> **Your task**
Only lines containing "moment" are wanted from the data below. Copy those lines.

######

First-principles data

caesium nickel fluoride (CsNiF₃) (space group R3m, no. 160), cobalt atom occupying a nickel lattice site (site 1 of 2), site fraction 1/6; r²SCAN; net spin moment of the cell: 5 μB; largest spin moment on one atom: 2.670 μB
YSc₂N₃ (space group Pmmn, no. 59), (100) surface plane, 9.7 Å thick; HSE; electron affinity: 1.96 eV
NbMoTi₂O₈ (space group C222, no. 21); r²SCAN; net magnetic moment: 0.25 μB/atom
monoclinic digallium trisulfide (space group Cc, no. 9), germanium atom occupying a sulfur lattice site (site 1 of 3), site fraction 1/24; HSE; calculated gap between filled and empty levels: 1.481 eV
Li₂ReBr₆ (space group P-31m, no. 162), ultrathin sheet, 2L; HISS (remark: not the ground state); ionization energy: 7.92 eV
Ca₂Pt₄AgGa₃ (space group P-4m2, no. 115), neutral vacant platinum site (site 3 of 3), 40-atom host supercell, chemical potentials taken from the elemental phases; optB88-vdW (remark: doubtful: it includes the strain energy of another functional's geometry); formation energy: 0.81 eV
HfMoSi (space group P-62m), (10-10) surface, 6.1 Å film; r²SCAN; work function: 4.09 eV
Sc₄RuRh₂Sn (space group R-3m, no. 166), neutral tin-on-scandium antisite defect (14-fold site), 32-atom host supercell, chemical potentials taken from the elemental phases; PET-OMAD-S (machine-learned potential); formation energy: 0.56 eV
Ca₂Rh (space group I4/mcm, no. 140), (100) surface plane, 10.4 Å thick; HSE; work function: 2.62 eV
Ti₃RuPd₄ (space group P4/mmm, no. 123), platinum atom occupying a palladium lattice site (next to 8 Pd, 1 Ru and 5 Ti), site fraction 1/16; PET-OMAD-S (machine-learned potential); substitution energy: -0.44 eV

######

> **Answer to this exercise**
caesium nickel fluoride (CsNiF₃) (space group R3m, no. 160), cobalt atom occupying a nickel lattice site (site 1 of 2), site fraction 1/6; r²SCAN; net spin moment of the cell: 5 μB; largest spin moment on one atom: 2.670 μB
NbMoTi₂O₈ (space group C222, no. 21); r²SCAN; net magnetic moment: 0.25 μB/atom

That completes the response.